PROMPT:
In the listing below, find the line holding "Pt₂H & No. 187" and the line holding "Ti₃P & No. 82". Write out those two lines and all lines between, exactly, and nothing more.

TASK DATA:

○ ○ ○ ○ ○

Formula & Symmetry & Case & Method & Result & experiment \\
\hline
Pt₂H & No. 187 & - & r²SCAN+rVV10 & density 17.78 g/cm³; decomposition energy ΔE_d (compound minus competing phases) 35 meV atom⁻¹; cohesion energy 4.83 eV atom⁻¹; DOS(E_F) 0.57 per eV per atom & - \\
WZn₃N₄ & No. 215 & start: r²SCAN & G0W0 from r²SCAN & minimum direct gap from r²SCAN-based G₀W₀ 3.60 eV; energy of the minimum direct gap above E_g in r²SCAN-based G₀W₀ 0.45 eV & - \\
CuAc₂RbTeSe₃ & No. 63 & - & r²SCAN & density 6.03 g/cm³; decomposition energy ΔE_d (compound minus competing phases) 33 meV atom⁻¹; cohesion energy 4.44 eV atom⁻¹ & - \\
Ti₃P & No. 82 & - & r²SCAN & magnetization M 0.0 Bohr magnetons per atom & - \\
antifluorite K₂O & No. 225 & - & r²SCAN & density 2.43 g/cm³; decomposition energy ΔE_d (compound minus competing phases) -194 meV atom⁻¹; cohesion energy 2.68 eV atom⁻¹ & density = 2.333 g/cm³, cohesive energy = 185 kcal/mol (298 K) \\
α-BiI & - & - & r²SCAN+D4 & density 6.75 g/cm³; decomposition energy ΔE_d (compound minus competing phases) 11 meV atom⁻¹ & - \\
orthorhombic HgO & - & - & rev-vdW-DF2 & chain–chain binding energy E_bind 186 meV/Å & - \\
Nb₆SrO & No. 129 & - & r²SCAN+rVV10 & plasma frequency maximized over polarization directions 5.43 eV; plasma frequency anisotropy (ω_p,max − ω_p,min) 3.81 eV & - \\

○ ○ ○ ○ ○

TASK SOLUTION:
Pt₂H & No. 187 & - & r²SCAN+rVV10 & density 17.78 g/cm³; decomposition energy ΔE_d (compound minus competing phases) 35 meV atom⁻¹; cohesion energy 4.83 eV atom⁻¹; DOS(E_F) 0.57 per eV per atom & - \\
WZn₃N₄ & No. 215 & start: r²SCAN & G0W0 from r²SCAN & minimum direct gap from r²SCAN-based G₀W₀ 3.60 eV; energy of the minimum direct gap above E_g in r²SCAN-based G₀W₀ 0.45 eV & - \\
CuAc₂RbTeSe₃ & No. 63 & - & r²SCAN & density 6.03 g/cm³; decomposition energy ΔE_d (compound minus competing phases) 33 meV atom⁻¹; cohesion energy 4.44 eV atom⁻¹ & - \\
Ti₃P & No. 82 & - & r²SCAN & magnetization M 0.0 Bohr magnetons per atom & - \\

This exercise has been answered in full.